Task to carry out.
In the listing beneath this line, copy exactly the lines starting with the one containing "clean Si(001)-2×1; -;" and going on through the one containing "lone rhodium adatom".

·····

DFT results

Formula; Symmetry; Case; Theory; Remark; Result
clean Si(001)-2×1; -; band of the symmetric C-H stretch of CH3 bonded to Si (one mode per cell) at the reacting site after the step SiH3CH3(g) → SiH2CH3* + H* (at neighbouring atoms of two dimers in one row (bare Si and bare Ge)), 2.4 nm² cell; rev-vdW-DF2; "not checked against measurements; the product may have lower forms"; IR intensity per cell with the field normal to the surface 0.0 km/mol
the reaction CH3CH2CH2CH2* → CH3CH2CH2CH* + H* on Si-terminated hexagonal MoSi2(10-11); -; -; harmonic transition-state theory on RPBE//rev-vdW-DF2; -; "log10 of the forward rate coefficient in s⁻¹ at 200 °C 3.4; log10 of the forward rate coefficient in s⁻¹ at 300 °C 5.0; log10 of the forward rate coefficient in s⁻¹ at 400 °C 6.2; log10 of the site-normalized backward rate constant in s⁻¹ at unit coverages, 300 °C 3.9"
lone rhodium adatom at a B step on Rh(111) whose edge has magnesium in every second site; -; -; RPBE; "the adatom is metastable, as it's lower once it enters or rearranges the surface; the added element's arrangement is assumed"; adsorption energy difference between the foot of the step and the terrace (step minus terrace, negative if the step is favored) -0.702 eV
amorphous HfO2 film surface with an areal OH density of 6.7/nm²; -; "reaction [C6H5N]H* + HfCp2Me2 → [C6H5N]Hf(C5H5)2Me* + CH4 (HfCp2Me2 = bis(cyclopentadienyl)dimethylhafnium) at a full inhibitor layer of aniline (bound by aniline + OH* → C6H6N* + H2O; 4.2 per nm²), less one molecule per cell,, surface cell area 1.19 nm², p = 10 Pa"; transition-state theory on optB88-vdW//r2SCAN+rVV10; "not checked against measurements; one patch of a glass that a learned potential made; with estimated vibrations"; "activation energy for reaction out of the adsorbed state from the Arrhenius equation at 250 °C 1.65 eV; decadic logarithm of the rate coefficient in s⁻¹ for reaction out of the adsorbed state at 250 °C -5.0; log10(k_rev/s⁻¹) at 250 °C 0.6; log10 of the reaction probability at 250 °C -14.6"
a single O adatom on bare tetragonal W2N(001), of the β-Mo2N type; -; -; rev-vdW-DF2; the surface is metastable, as it has a lower form; "d_min(adatom–W) at the saddle point of the lowest-energy hopping path 1.98 Å; saddle-point height over the outermost atom of the clean surface, lowest-energy hopping path 0.94 Å; net Bader charge at the saddle point of the lowest-energy hopping path -1.07 e; adatom spin moment magnitude (Hirshfeld) at the lowest-barrier hopping saddle point 0.00 μB"
first transition state in the aqueous cleavage of the Si-Cl bond of SiCl2(OH)-Cl by acid hydrolysis with H3O⁺; -; "3 further explicit waters, etchant at 1 mol/L, associative path; at this point: Si-O forms"; B3LYP-D4/C-PCM; -; "internuclear distance of the scissile Si–Cl bond to the leaving group 2.119 Å; magnitude of the unstable-mode frequency 155 cm^-1; d(Si–O) of the forming bond 2.268 Å; angle between the incoming and leaving groups at the reaction center 175 °"
α-cristobalite SiO2(101) with 4.9 single silanols per nm²; -; "etch step (*O)3GeF + H2O(g) → (*O)2GeF(OH) + *OH (H2O breaking the Ge-O back bond; Ge in place of the reacting Si atom), 1.63 nm² cell"; HSE06-D3(BJ)//r2SCAN+rVV10 with a ωB97M-V cluster correction; "r2SCAN+rVV10 missed its lab check on barriers; a higher saddle may lie on the way"; "reaction barrier measured from the adsorbed initial state 1.48 eV; saddle-point energy relative to the separated-reactant asymptote 0.81 eV; backward barrier 0.82 eV"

·····

Response.
clean Si(001)-2×1; -; band of the symmetric C-H stretch of CH3 bonded to Si (one mode per cell) at the reacting site after the step SiH3CH3(g) → SiH2CH3* + H* (at neighbouring atoms of two dimers in one row (bare Si and bare Ge)), 2.4 nm² cell; rev-vdW-DF2; "not checked against measurements; the product may have lower forms"; IR intensity per cell with the field normal to the surface 0.0 km/mol
the reaction CH3CH2CH2CH2* → CH3CH2CH2CH* + H* on Si-terminated hexagonal MoSi2(10-11); -; -; harmonic transition-state theory on RPBE//rev-vdW-DF2; -; "log10 of the forward rate coefficient in s⁻¹ at 200 °C 3.4; log10 of the forward rate coefficient in s⁻¹ at 300 °C 5.0; log10 of the forward rate coefficient in s⁻¹ at 400 °C 6.2; log10 of the site-normalized backward rate constant in s⁻¹ at unit coverages, 300 °C 3.9"
lone rhodium adatom at a B step on Rh(111) whose edge has magnesium in every second site; -; -; RPBE; "the adatom is metastable, as it's lower once it enters or rearranges the surface; the added element's arrangement is assumed"; adsorption energy difference between the foot of the step and the terrace (step minus terrace, negative if the step is favored) -0.702 eV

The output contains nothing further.